From the first line of the data through the line containing "vacancy, in the", return each line exactly.
The data START
{"formula": "NiBe2S3", "sg": "Cc", "case": "interstitial Be, in the growth that favours it most", "xc": "ML-r2SCAN with HSE06 band edges", "remark": "further charges may be stable", "energy of defect formation with the Fermi level at the gap centre [eV]": 2.40}
{"formula": "Sr4PtSb2", "sg": "I-42d", "case": "Pt vacancy, in the growth that favours it most", "xc": "ML-r2SCAN with HSE06 band edges", "remark": "further charges may be stable", "energy of defect formation with the Fermi level at the gap centre [eV]": 0.16}
{"formula": "MgSnAs2", "sg": "I-42d", "case": "Li substitutional on Mg, in the growth that favours it most", "xc": "ML-r2SCAN+rVV10 with HSE06 band edges", "remark": "further charges may be stable", "energy of defect formation with the Fermi level at the gap centre [eV]": 0.64}
{"formula": "YCuTeS", "sg": "P2_1/c", "case": "Mg substitutional on Y, in the growth that favours it most", "xc": "ML-r2SCAN with HSE06 band edges", "remark": "further charges may be stable", "energy of defect formation with the Fermi level at the gap centre [eV]": 0.82}
{"formula": "Sc2Ti2O7", "sg": "C2/m", "case": "Rh substitutional on Ti", "xc": "an ML model of the study of a defect (r2SCAN, against HSE06's band edges)", "remark": "further charges may be stable", "mid-gap defect formation energy in the most favourable chemical-potential limit [eV]": 1.95}
{"formula": "ZnSiAs2", "sg": "I-42d", "case": "P substitutional on Si, in the growth that favours it most", "xc": "ML-r2SCAN with HSE06 band edges", "remark": "further charges may be stable", "energy of defect formation with the Fermi level at the gap centre [eV]": 1.14}
{"formula": "LiGeSe2", "sg": "P-1", "case": "As substitutional on Se, in the growth that favours it most", "xc": "ML-r2SCAN with HSE06 band edges", "remark": "further charges may be stable", "energy of defect formation with the Fermi level at the gap centre [eV]": 0.82}
{"formula": "RbSiTe2", "sg": "Fmm2", "case": "Si antisite on the Rb site, in the growth that favours it most", "xc": "ML-r2SCAN with HSE06 band edges", "remark": "further charges may be stable", "energy of defect formation with the Fermi level at the gap centre [eV]": 1.98}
The data END
Task answer
{"formula": "NiBe2S3", "sg": "Cc", "case": "interstitial Be, in the growth that favours it most", "xc": "ML-r2SCAN with HSE06 band edges", "remark": "further charges may be stable", "energy of defect formation with the Fermi level at the gap centre [eV]": 2.40}
{"formula": "Sr4PtSb2", "sg": "I-42d", "case": "Pt vacancy, in the growth that favours it most", "xc": "ML-r2SCAN with HSE06 band edges", "remark": "further charges may be stable", "energy of defect formation with the Fermi level at the gap centre [eV]": 0.16}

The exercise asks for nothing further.